_YOUR OBJECTIVE_:
From the opening line of the records through the line bearing "2. Sr3Mg3Zn8Hg2S16 in", set down every line exactly.

_PROVIDED INFORMATION_:
# Estimates from a network trained on simulations for known or invented materials

1. MgZn14Al in Amm2: ML-r2SCAN elastic shear modulus 27.3 GPa
2. Sr3Mg3Zn8Hg2S16 in P-1: ML-HSE06+D3 predicted energy band gap 2.92 eV
3. Sc2TiNb3Fe9Si3 in P4mm: ML-r2SCAN formation enthalpy -0.25 eV atom⁻¹
4. Be13Sn4VO18 in P4/nmm, (001) surface: an ML model of the study of adsorption in HSE06 (starting from r2SCAN's structures) DFT-HSE06 adsorption energy of atomic hydrogen 0.02 eV
5. β-Ga1.25Al0.75O3/β-Al1.25In0.25Ga0.5O3 interface on β-Al1.25Ga0.75O3(010): an ML model of a dielectric-dependent hybrid with spin–orbit coupling (remark: this method failed a lab check) ΔEv (β-Al0.75Ga1.25O3 relative to β-Al1.25In0.25Ga0.5O3) 0.15 eV
6. ZnSn2O5 in Cmcm: ML-HSE06 with spin-orbit coupling where it matters, over all directions electron effective mass 0.261 m0
7. film of cubic Fe3Al (111) on hexagonal GaN (10-10): ML-r2SCAN+rVV10 with HSE06 band edges (remark: this method failed a lab check) n-SBH 1.09 eV
8. Ta7Ca12Sb20 in R-3m: ML-r2SCAN B0 54 GPa
9. CsPrCdSe3 in Cmcm, substitutional I on the Se site (ISe), defect formation energy minimized over growth conditions: ML-r2SCAN+rVV10 with HSE06 band edges (remark: further charges may be stable) formation energy for EF in the middle of the band gap 0.59 eV
10. amorphous Fe79B8Ta7Al6: ML-r2SCAN (remark: a learned potential made the glass; the modulus is about 15% above a fully relaxed glass's) E 149 GPa
11. Ta3Zn in I4/mmm, (100) slab: ML-PBEsol electron work function 4.23 eV
12. amorphous Al46Si33Y21 oxide: ML-r2SCAN (remark: a learned potential made the glass) predicted Eg (with band tails) 4.50 eV
13. LaSc0.5Ga0.5O3/Sr0.5Ba0.5TiO3 interface on KTaO3(001): an ML model of a dielectric-dependent hybrid with spin–orbit coupling (remark: this method failed a lab check) ΔEv (LaGa0.5Sc0.5O3 relative to Ba0.5Sr0.5TiO3) -0.31 eV
14. BaSrY2S5 in Pnnm: ML-r2SCAN+rVV10 B0 60 GPa
15. YbLa2Sb2 in Pm, (10-2) surface: ML-r2SCAN+rVV10 electron work function 3.07 eV
16. CaYAgSe2S in Cmcm, Co interstitial (Co_i): an ML model of the study of a defect (r2SCAN, against HSE06's band edges) (remark: further charges may be stable) defect formation energy for a midgap Fermi level, minimized over the allowed atomic chemical potentials 2.00 eV
17. La4LuCu3Rh3 in I4/mmm: ML-r2SCAN ħω_p 3.30 eV
18. orthorhombic Bi2Al4O9 (100) on top of cubic LaAlO3 (110): ML-r2SCAN+rVV10 with HSE06 band edges ΔEv (Bi2Al4O9 relative to LaAlO3) 0.46 eV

_COMPLETED EXERCISE_:
# Estimates from a network trained on simulations for known or invented materials

1. MgZn14Al in Amm2: ML-r2SCAN elastic shear modulus 27.3 GPa
2. Sr3Mg3Zn8Hg2S16 in P-1: ML-HSE06+D3 predicted energy band gap 2.92 eV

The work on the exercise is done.